◆ Your task ◆
Your answer should be an exact copy of every record.

◆ Entries provided ◆
Calculated properties

| Compound | Symmetry | Theory | Remark | Result |
|---|---|---|---|---|
| W2Ge | P-3m1 | DFT (PBEsol) | - | D(E) averaged from about 0.2 eV below to about 0.2 eV above EF 0.551 states/eV per atom; Fermi-surface average of vF 5.677 10⁵ m/s; orientationally averaged unscreened plasma frequency 6.235 eV; free-carrier plasma energy in the ab plane 5.264 eV; ħω_p,c 7.823 eV; product of resistivity and electron mean free path, averaged over directions 9.356 10⁻¹⁶ Ω m² |
| FrNa2I2Br | Cm | DFT (PBEsol) | doubtful | hole conductivity effective mass (directional harmonic mean) 1.311 m0 |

◆ Output for this exercise ◆
Calculated properties

| Compound | Symmetry | Theory | Remark | Result |
|---|---|---|---|---|
| W2Ge | P-3m1 | DFT (PBEsol) | - | D(E) averaged from about 0.2 eV below to about 0.2 eV above EF 0.551 states/eV per atom; Fermi-surface average of vF 5.677 10⁵ m/s; orientationally averaged unscreened plasma frequency 6.235 eV; free-carrier plasma energy in the ab plane 5.264 eV; ħω_p,c 7.823 eV; product of resistivity and electron mean free path, averaged over directions 9.356 10⁻¹⁶ Ω m² |
| FrNa2I2Br | Cm | DFT (PBEsol) | doubtful | hole conductivity effective mass (directional harmonic mean) 1.311 m0 |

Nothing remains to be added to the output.